*Task description*
Within the material below, transcribe exactly the lines from the one holding "DFT results" through the one holding "r2SCAN+rVV10 run on rhombohedral", keeping both ends and skipping the rest.

*Supplied data*
##########
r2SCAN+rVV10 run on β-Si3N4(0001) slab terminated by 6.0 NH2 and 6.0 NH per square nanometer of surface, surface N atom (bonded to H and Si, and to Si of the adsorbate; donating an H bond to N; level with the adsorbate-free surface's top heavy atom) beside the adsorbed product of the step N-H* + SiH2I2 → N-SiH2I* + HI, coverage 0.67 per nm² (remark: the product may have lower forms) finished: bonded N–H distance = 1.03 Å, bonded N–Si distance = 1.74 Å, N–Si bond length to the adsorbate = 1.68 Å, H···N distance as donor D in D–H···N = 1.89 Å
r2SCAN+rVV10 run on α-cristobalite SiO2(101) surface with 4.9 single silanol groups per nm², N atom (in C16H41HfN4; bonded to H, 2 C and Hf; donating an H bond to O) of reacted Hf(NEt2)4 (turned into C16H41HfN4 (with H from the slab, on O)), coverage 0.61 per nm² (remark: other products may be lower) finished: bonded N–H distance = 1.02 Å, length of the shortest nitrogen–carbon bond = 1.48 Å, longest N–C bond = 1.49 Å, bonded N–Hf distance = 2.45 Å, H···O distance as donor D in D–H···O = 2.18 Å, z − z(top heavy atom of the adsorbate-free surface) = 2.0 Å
##########
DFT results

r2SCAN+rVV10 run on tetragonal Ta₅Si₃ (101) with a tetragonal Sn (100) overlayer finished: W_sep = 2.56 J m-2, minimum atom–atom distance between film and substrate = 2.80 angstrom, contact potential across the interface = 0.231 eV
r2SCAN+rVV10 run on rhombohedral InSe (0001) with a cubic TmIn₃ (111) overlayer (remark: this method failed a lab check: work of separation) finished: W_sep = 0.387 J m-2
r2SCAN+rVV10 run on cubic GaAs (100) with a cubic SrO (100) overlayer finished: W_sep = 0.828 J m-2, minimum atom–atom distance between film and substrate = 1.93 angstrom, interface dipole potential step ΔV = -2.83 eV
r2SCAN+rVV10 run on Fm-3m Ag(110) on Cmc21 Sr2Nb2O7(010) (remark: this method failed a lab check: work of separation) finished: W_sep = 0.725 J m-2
##########
*Task result*
DFT results

r2SCAN+rVV10 run on tetragonal Ta₅Si₃ (101) with a tetragonal Sn (100) overlayer finished: W_sep = 2.56 J m-2, minimum atom–atom distance between film and substrate = 2.80 angstrom, contact potential across the interface = 0.231 eV
r2SCAN+rVV10 run on rhombohedral InSe (0001) with a cubic TmIn₃ (111) overlayer (remark: this method failed a lab check: work of separation) finished: W_sep = 0.387 J m-2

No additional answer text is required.